_AIM OF THE TASK_.
From the listing below, output only the lines starting at the line that has "ML-r²SCAN + spin-orbit coupling run on TlNaTeO₄" and ending at the line that has "ML-r²SCAN + spin-orbit coupling run on Hf₃Mg₂O₈", exactly as they appear, ends included.

_DATA_.
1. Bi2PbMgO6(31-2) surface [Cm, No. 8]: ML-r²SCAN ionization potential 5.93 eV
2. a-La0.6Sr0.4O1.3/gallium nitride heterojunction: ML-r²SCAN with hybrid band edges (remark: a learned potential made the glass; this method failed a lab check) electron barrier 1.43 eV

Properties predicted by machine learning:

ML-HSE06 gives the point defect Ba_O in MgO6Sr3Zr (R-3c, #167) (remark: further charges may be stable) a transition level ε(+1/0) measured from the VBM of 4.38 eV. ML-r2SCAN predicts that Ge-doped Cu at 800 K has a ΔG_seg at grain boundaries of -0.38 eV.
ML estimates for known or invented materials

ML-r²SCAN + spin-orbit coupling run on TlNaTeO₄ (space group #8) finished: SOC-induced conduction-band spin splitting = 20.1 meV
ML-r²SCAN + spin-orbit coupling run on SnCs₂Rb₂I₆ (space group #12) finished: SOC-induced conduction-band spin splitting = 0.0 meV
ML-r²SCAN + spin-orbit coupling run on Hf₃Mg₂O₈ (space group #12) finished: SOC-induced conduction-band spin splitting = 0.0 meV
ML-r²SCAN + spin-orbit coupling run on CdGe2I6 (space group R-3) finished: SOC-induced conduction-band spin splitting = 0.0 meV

==

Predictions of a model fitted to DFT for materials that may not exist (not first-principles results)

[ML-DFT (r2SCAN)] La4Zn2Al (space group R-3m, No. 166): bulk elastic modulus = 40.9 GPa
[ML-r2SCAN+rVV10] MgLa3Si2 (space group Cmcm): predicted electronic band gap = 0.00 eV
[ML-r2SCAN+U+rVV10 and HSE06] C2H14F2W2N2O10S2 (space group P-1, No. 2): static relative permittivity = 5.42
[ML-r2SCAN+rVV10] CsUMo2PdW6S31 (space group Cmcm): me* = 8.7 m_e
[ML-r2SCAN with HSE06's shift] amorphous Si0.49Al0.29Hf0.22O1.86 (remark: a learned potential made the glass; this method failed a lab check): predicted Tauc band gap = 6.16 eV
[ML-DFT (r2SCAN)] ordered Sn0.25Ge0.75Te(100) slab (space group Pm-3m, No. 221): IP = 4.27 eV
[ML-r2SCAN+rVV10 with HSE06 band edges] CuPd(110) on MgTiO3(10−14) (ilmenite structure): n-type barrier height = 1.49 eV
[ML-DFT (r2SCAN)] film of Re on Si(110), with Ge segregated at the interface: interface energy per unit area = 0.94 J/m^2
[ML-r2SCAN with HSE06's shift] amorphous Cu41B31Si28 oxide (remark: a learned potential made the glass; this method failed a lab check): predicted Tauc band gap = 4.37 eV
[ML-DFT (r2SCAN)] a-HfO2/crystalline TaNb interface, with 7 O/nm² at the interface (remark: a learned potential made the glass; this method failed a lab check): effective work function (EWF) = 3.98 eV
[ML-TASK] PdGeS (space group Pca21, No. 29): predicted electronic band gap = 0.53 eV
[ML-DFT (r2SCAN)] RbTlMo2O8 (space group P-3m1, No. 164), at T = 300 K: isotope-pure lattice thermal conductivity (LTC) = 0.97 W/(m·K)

_OUTPUT BELOW_.
ML-r²SCAN + spin-orbit coupling run on TlNaTeO₄ (space group #8) finished: SOC-induced conduction-band spin splitting = 20.1 meV
ML-r²SCAN + spin-orbit coupling run on SnCs₂Rb₂I₆ (space group #12) finished: SOC-induced conduction-band spin splitting = 0.0 meV
ML-r²SCAN + spin-orbit coupling run on Hf₃Mg₂O₈ (space group #12) finished: SOC-induced conduction-band spin splitting = 0.0 meV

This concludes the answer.